[Your instructions]
Track down every line below that holds "PBEsol" and copy it.

[Provided records]
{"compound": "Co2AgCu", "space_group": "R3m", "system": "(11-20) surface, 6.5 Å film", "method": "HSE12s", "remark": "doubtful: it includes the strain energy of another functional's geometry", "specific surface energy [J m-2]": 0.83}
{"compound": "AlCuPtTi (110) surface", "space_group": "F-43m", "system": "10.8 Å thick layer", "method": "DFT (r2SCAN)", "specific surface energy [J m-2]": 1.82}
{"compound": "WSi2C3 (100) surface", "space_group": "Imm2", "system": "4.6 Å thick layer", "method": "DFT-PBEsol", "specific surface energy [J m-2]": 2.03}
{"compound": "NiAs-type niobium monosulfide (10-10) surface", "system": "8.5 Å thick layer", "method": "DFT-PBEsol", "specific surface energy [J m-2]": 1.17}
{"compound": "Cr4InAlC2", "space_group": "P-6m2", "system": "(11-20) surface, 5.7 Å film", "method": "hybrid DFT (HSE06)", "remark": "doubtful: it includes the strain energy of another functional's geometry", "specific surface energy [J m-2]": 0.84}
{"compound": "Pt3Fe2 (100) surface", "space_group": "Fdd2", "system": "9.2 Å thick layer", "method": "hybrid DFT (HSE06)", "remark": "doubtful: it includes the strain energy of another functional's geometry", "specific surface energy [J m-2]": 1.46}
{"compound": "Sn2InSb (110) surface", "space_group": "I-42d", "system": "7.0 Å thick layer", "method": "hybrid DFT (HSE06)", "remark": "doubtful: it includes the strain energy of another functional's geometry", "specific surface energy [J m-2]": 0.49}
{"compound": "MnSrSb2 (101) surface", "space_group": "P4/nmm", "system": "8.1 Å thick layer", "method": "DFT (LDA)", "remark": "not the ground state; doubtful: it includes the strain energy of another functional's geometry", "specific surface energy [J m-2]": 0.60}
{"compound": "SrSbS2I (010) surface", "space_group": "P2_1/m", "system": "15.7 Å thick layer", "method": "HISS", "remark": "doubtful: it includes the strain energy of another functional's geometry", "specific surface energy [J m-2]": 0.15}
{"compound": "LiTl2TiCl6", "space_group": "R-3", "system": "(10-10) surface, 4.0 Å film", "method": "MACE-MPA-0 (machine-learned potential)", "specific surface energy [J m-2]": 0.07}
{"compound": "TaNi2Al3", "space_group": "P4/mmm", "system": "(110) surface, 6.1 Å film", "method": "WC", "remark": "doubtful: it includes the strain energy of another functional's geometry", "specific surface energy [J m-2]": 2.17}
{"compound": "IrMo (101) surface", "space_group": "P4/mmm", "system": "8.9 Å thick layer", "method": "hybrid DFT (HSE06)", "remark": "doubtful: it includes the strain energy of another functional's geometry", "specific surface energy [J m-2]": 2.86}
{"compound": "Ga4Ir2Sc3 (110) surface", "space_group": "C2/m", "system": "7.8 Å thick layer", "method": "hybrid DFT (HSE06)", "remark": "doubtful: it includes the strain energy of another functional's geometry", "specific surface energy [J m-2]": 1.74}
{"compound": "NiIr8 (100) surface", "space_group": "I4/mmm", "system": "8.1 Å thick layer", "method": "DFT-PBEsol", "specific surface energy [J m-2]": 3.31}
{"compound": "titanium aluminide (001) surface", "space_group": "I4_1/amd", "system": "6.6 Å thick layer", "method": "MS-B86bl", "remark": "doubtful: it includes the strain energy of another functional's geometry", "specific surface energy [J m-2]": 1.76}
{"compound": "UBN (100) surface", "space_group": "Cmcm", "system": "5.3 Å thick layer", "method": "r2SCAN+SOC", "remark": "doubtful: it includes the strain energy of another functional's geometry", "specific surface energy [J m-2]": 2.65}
* * *
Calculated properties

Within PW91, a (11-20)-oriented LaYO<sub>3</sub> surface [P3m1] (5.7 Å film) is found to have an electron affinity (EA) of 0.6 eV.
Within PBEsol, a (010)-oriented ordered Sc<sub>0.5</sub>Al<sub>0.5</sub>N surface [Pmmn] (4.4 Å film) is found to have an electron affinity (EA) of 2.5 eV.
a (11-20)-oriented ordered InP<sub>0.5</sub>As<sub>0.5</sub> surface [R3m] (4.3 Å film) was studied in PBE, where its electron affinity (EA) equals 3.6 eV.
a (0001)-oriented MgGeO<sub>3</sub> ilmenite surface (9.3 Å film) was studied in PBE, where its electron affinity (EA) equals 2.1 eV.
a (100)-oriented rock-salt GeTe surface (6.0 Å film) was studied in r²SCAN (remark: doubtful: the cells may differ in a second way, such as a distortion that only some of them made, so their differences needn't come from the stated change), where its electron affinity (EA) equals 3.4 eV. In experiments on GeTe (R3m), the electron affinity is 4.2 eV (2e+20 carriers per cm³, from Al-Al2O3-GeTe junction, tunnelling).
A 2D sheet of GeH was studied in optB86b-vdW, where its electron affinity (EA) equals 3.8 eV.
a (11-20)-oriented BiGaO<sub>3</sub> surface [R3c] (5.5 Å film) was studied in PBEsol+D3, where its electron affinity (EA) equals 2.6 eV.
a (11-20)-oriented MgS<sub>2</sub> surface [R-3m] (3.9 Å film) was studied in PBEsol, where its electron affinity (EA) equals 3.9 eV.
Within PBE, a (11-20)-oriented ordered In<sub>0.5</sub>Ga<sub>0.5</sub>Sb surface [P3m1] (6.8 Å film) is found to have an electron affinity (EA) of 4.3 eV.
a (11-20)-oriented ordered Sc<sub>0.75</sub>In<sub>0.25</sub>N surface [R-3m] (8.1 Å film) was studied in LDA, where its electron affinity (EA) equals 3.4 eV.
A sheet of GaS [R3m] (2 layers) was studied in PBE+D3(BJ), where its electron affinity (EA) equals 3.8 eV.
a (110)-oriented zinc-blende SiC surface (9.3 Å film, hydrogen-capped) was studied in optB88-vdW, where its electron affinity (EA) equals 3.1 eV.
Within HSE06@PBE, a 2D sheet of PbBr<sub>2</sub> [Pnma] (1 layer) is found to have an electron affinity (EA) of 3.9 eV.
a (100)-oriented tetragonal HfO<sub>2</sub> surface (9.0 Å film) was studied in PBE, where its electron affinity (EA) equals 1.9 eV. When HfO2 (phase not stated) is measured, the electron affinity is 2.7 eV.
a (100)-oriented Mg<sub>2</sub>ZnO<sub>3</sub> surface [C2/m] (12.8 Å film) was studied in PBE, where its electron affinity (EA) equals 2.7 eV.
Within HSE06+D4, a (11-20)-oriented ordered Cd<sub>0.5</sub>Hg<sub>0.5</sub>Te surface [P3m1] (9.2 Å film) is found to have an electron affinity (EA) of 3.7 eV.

[Result of the exercise]
{"compound": "WSi2C3 (100) surface", "space_group": "Imm2", "system": "4.6 Å thick layer", "method": "DFT-PBEsol", "specific surface energy [J m-2]": 2.03}
{"compound": "NiAs-type niobium monosulfide (10-10) surface", "system": "8.5 Å thick layer", "method": "DFT-PBEsol", "specific surface energy [J m-2]": 1.17}
{"compound": "NiIr8 (100) surface", "space_group": "I4/mmm", "system": "8.1 Å thick layer", "method": "DFT-PBEsol", "specific surface energy [J m-2]": 3.31}
Within PBEsol, a (010)-oriented ordered Sc<sub>0.5</sub>Al<sub>0.5</sub>N surface [Pmmn] (4.4 Å film) is found to have an electron affinity (EA) of 2.5 eV.
a (11-20)-oriented BiGaO<sub>3</sub> surface [R3c] (5.5 Å film) was studied in PBEsol+D3, where its electron affinity (EA) equals 2.6 eV.
a (11-20)-oriented MgS<sub>2</sub> surface [R-3m] (3.9 Å film) was studied in PBEsol, where its electron affinity (EA) equals 3.9 eV.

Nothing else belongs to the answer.